Task objective: Search the records for "pure" and copy each line that holds it.

Exercise data:

-- Opening Marker --

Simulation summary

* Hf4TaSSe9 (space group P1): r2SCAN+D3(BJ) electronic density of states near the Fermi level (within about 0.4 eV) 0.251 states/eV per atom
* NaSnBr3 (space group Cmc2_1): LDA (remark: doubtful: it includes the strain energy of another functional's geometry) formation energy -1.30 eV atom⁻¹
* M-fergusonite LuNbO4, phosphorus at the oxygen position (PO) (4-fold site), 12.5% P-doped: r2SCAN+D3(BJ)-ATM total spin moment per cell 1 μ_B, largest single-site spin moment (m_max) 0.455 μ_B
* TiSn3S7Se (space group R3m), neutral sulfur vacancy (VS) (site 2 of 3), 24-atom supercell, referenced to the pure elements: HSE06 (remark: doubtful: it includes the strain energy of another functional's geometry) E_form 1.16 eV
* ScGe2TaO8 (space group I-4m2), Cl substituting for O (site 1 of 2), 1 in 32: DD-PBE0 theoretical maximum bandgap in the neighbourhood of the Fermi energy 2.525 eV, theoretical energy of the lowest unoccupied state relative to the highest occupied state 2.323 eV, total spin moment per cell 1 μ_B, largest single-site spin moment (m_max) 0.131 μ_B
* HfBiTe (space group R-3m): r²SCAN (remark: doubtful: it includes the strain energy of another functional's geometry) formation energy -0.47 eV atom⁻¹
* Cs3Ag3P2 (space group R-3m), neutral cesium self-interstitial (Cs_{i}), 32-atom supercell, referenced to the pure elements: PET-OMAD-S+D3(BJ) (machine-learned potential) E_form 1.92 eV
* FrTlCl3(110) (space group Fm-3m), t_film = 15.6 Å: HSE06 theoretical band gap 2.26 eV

-- Closing Marker --

Answer box:
* TiSn3S7Se (space group R3m), neutral sulfur vacancy (VS) (site 2 of 3), 24-atom supercell, referenced to the pure elements: HSE06 (remark: doubtful: it includes the strain energy of another functional's geometry) E_form 1.16 eV
* Cs3Ag3P2 (space group R-3m), neutral cesium self-interstitial (Cs_{i}), 32-atom supercell, referenced to the pure elements: PET-OMAD-S+D3(BJ) (machine-learned potential) E_form 1.92 eV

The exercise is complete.